▸ **Exercise brief**:
Working from the listing below, pick each line containing the word "first" and copy it.

:::::

Relaxed surfaces of WZr4Ge3 (P-31m)

Miller indices refer to the conventional cell with roughly a = 8.0 Å, c = 5.5 Å. A slab's termination, or an adsorbate's site, needn't be the most stable one. Unless it was free, the lattice is the bulk crystal's, which may come from another functional.

A (0001) slab (12 Ge, 4 W and 16 Zr atoms), relaxed in r2SCAN:
32
Lattice="7.9378 0 0 -3.9689 6.8743 0 0 0 25.9877" pbc="T T F"
Zr 3.969 2.291 7.666
Ge -1.572 2.748 8.88
Ge 2.375 4.139 8.88
Ge -0.803 6.861 8.88
Zr 0.995 1.74 9.032
Zr -2.959 5.143 9.032
Zr 1.964 6.866 9.032
W 0 4.583 10.141
W 3.969 2.291 10.286
Zr 2.012 0.005 11.608
Zr 6.928 1.74 11.608
Ge 1.557 2.709 11.558
Ge -2.402 4.171 11.558
Zr 2.967 5.13 11.608
Ge 0.845 6.869 11.558
Zr 0 4.583 12.942
Zr 3.969 2.291 13.046
Ge 3.124 0.006 14.429
Zr 1.002 1.744 14.38
Ge 6.371 2.703 14.429
Ge 2.412 4.166 14.429
Zr -2.959 5.135 14.38
Zr 1.957 6.87 14.38
W 0 4.583 15.702
W 3.969 2.291 15.847
Zr 2.004 0.008 16.956
Zr 6.928 1.732 16.956
Zr 2.974 5.134 16.956
Ge 4.772 0.013 17.108
Ge 1.594 2.735 17.108
Ge 5.54 4.126 17.108
Zr 0 4.583 18.322

A (0001) slab (12 Ge, 4 W and 16 Zr atoms), relaxed in r2SCAN with the first 16 atoms held:
32
Lattice="7.9378 0 0 -3.9689 6.8743 0 0 0 24.6001" pbc="T T F"
W 3.969 2.291 10.247
W 0 4.583 10.247
Ge 4.833 0 11.538
Ge 1.553 2.689 11.538
Ge -2.416 4.185 11.538
Zr 2.023 0 11.606
Zr -1.011 1.752 11.606
Zr 2.958 5.123 11.606
Zr 3.969 2.291 12.994
Zr 0 4.583 12.994
Ge 3.105 0 14.45
Zr 5.915 0 14.381
Zr 1.011 1.752 14.381
Ge -1.553 2.689 14.45
Ge 2.416 4.185 14.45
Zr -2.958 5.123 14.381
Zr 3.969 2.291 7.611
Zr 0 4.583 7.611
Ge 3.181 0 8.874
Ge -1.591 2.755 8.874
Ge 2.378 4.119 8.874
Zr 6.007 0 9.018
Zr 0.966 1.672 9.018
Zr -3.003 5.202 9.018
W 3.969 2.291 15.822
W 0 4.583 15.822
Zr 2.14 0 16.991
Ge 4.872 0 17.042
Zr -1.07 1.853 16.991
Ge 1.533 2.655 17.042
Ge -2.436 4.219 17.042
Zr 2.899 5.021 16.991

A (10-10) slab (12 Ge, 4 W and 16 Zr atoms), relaxed in r2SCAN with the first 12 atoms held:
32
Lattice="5.4939 0 0 0 7.9378 0 0 0 26.997" pbc="T T F"
Zr 4.135 2.958 10.871
Zr 1.359 4.98 10.871
Ge 4.203 0.864 12.623
Zr 1.359 1.946 12.623
Zr 4.135 5.991 12.623
Ge 1.291 7.074 12.623
Zr 4.135 2.958 14.374
Zr 1.359 4.98 14.374
W 0 0 14.914
Zr 2.747 0 14.914
Ge 1.291 2.416 15.312
Ge 4.203 5.522 15.312
Zr 1.299 1.109 7.662
Zr 4.195 6.828 7.662
Ge 4.134 1.591 8.016
Ge 1.36 6.346 8.016
Zr 2.747 3.969 8.08
W 0 3.969 8.378
Ge 1.337 2.409 10.015
Ge 4.157 5.529 10.015
W 0 0 10.321
Zr 2.747 0 10.302
Ge 4.228 1.553 16.8
Ge 1.266 6.385 16.8
W 0 3.969 17.166
Zr 2.747 3.969 17.175
Zr 1.378 0.998 17.781
Zr 4.116 6.94 17.781
Zr 4.126 2.068 19.414
Zr 1.368 5.87 19.414
Ge 1.299 3.122 19.486
Ge 4.195 4.815 19.486

A (10-11) slab (18 Ge, 6 W and 24 Zr atoms), relaxed in r2SCAN:
48
Lattice="7.9378 0 0 3.9689 8.7999 0 0 0 27.8118" pbc="T T F"
Zr 0.988 1.316 7.759
Ge 6.282 0.549 8.138
Zr 3.917 6.982 8.174
Ge 4.675 4.196 8.423
Zr 1.962 4.278 8.668
W 3.877 1.671 8.944
Ge 6.37 8.177 8.991
Zr 6.883 2.957 9.563
Zr 8.946 7.389 9.648
Ge 1.51 2.177 10.269
W 3.964 8.627 10.29
Zr 5.941 5.995 10.604
Ge 3.126 6.057 10.74
Ge 5.541 0.979 11.061
Zr 3.959 3.332 11.067
Zr 2.963 0.264 11.7
Zr 8.94 4.674 11.785
Ge 6.381 3.968 12.428
Zr 7.916 1.543 12.491
Ge 4.833 7.634 12.724
Zr 9.949 7.718 12.831
W 3.972 5.07 13.197
Ge 2.402 2.788 13.365
Zr 4.972 2.003 13.889
Zr 6.935 6.346 13.923
Ge 9.505 5.561 14.447
W 7.935 3.28 14.615
Zr 1.957 0.631 14.98
Ge 7.073 0.715 15.088
Zr 3.991 6.806 15.321
Ge 5.526 4.381 15.384
Zr 2.966 3.676 16.027
Zr 8.943 8.085 16.112
Zr 7.947 5.017 16.745
Ge 6.366 7.37 16.751
Ge 8.78 2.293 17.072
Zr 5.966 2.354 17.208
Ge 10.396 6.173 17.543
W 3.974 8.522 17.521
Zr 2.96 0.96 18.164
Zr 5.023 5.393 18.249
Ge 5.536 0.172 18.821
W 8.03 6.678 18.868
Zr 2.007 4.071 19.144
Ge 7.231 4.154 19.389
Zr 7.99 1.368 19.638
Ge 5.625 7.801 19.673
Zr 10.919 7.033 20.053

A (2-1-12) slab (30 Ge, 10 W and 40 Zr atoms), relaxed in r2SCAN:
80
Lattice="9.6535 0 0 0 13.7486 0 0 0 25.4465" pbc="T T F"
Ge 6.437 0 7.673
Ge 5.724 4.199 7.84
Ge 5.724 9.55 7.84
Zr 1.69 1.872 7.893
Zr 1.69 11.877 7.893
Zr 7.894 2.308 8.089
Zr 7.894 11.44 8.089
Ge 0.376 4.157 8.385
W 3.114 4.41 8.37
Zr 0.748 6.874 8.385
Zr 5.579 6.874 8.388
W 3.114 9.339 8.37
Ge 0.376 9.592 8.385
Ge 9.527 0 8.791
Zr 4.726 1.791 8.802
Zr 4.726 11.958 8.802
Ge 3.145 6.874 9.605
Zr 7.914 5.143 9.831
Zr 7.914 8.605 9.831
Ge 2.628 2.692 10.292
Ge 2.628 11.057 10.292
W 9.495 2.274 10.381
W 9.495 11.474 10.381
Zr 2.285 0 10.478
Zr 7.173 0 10.455
Zr 4.679 4.612 10.507
Zr 4.679 9.136 10.507
Ge 6.807 2.705 10.732
Ge 6.807 11.044 10.732
Zr 1.445 5.124 10.96
Zr 1.445 8.624 10.96
Ge 6.284 6.874 11.202
Ge 9.552 0 11.969
Zr 4.674 1.746 12.209
Zr 4.674 12.003 12.209
Ge 8.954 4.176 12.359
Ge 8.954 9.572 12.359
Zr 1.426 2.298 12.723
W 6.253 4.567 12.723
Zr 3.85 6.874 12.695
W 6.253 9.182 12.723
Zr 1.426 11.451 12.723
Zr 8.657 6.874 12.751
Ge 3.552 4.176 13.088
Ge 3.552 9.572 13.088
Zr 7.833 1.746 13.237
Zr 7.833 12.003 13.237
Ge 2.954 0 13.477
Ge 6.222 6.874 14.244
Zr 1.408 5.124 14.486
Zr 1.408 8.624 14.486
Ge 5.699 2.705 14.715
Ge 5.699 11.044 14.715
Zr 7.828 4.612 14.939
Zr 7.828 9.136 14.939
Zr 0.568 0 14.969
Zr 5.333 0 14.991
W 3.011 2.274 15.066
W 3.011 11.474 15.066
Ge 0.225 2.692 15.154
Ge 0.225 11.057 15.154
Zr 4.592 5.143 15.615
Zr 4.592 8.605 15.615
Ge 9.361 6.874 15.841
Zr 7.781 1.791 16.645
Zr 7.781 11.958 16.645
Ge 2.98 0 16.656
Ge 2.477 4.157 17.061
W 9.392 4.41 17.076
Zr 2.105 6.874 17.061
Zr 6.927 6.874 17.059
W 9.392 9.339 17.076
Ge 2.477 9.592 17.061
Zr 4.612 2.308 17.358
Zr 4.612 11.44 17.358
Zr 1.163 1.872 17.554
Ge 6.782 4.199 17.606
Ge 6.782 9.55 17.606
Zr 1.163 11.877 17.554
Ge 6.069 0 17.773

:::::

▸ **Answer below**:
A (0001) slab (12 Ge, 4 W and 16 Zr atoms), relaxed in r2SCAN with the first 16 atoms held:
A (10-10) slab (12 Ge, 4 W and 16 Zr atoms), relaxed in r2SCAN with the first 12 atoms held:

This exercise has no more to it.